**Task requirements:**
Lines from the beginning of the entries up to and including the one with "23.16 meV per atom" must be duplicated word for word; leave out all others.

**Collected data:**
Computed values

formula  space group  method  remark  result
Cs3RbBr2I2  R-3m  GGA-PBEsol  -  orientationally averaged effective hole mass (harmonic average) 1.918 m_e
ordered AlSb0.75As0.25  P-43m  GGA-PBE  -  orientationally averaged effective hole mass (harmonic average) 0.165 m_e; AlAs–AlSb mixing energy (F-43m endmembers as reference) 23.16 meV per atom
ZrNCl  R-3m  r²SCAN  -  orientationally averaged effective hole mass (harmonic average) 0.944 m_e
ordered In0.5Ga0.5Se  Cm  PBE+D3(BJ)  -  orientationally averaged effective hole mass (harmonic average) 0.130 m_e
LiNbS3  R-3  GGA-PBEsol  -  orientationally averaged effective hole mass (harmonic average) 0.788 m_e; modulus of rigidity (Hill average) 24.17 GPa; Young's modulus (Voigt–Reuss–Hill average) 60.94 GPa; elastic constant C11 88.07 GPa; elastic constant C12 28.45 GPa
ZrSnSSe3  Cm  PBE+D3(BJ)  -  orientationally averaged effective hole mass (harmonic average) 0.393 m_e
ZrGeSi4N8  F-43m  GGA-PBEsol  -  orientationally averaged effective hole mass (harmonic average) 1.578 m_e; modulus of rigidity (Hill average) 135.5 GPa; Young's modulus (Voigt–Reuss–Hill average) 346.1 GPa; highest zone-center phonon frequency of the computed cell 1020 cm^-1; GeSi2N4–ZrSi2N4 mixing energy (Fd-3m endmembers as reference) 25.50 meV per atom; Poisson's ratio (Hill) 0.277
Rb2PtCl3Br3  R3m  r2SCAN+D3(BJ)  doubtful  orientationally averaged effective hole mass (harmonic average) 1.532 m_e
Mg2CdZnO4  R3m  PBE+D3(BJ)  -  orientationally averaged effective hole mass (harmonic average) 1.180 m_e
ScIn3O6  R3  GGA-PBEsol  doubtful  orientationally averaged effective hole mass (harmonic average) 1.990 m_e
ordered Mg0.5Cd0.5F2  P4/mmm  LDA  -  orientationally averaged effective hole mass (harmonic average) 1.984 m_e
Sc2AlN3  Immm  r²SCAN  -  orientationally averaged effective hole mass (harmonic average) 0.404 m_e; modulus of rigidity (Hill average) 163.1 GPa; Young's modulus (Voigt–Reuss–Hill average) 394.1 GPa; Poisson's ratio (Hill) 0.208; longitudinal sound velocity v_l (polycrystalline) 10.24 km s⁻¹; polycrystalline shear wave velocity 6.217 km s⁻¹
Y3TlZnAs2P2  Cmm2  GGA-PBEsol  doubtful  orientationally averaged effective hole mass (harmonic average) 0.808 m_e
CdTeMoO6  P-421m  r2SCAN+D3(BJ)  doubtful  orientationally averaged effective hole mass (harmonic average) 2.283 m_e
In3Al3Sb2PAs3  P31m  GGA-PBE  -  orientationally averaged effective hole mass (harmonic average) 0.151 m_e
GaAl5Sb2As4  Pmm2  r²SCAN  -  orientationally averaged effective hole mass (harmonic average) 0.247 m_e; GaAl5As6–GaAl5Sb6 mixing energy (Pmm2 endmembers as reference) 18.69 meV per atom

**Result of this task:**
Computed values

formula  space group  method  remark  result
Cs3RbBr2I2  R-3m  GGA-PBEsol  -  orientationally averaged effective hole mass (harmonic average) 1.918 m_e
ordered AlSb0.75As0.25  P-43m  GGA-PBE  -  orientationally averaged effective hole mass (harmonic average) 0.165 m_e; AlAs–AlSb mixing energy (F-43m endmembers as reference) 23.16 meV per atom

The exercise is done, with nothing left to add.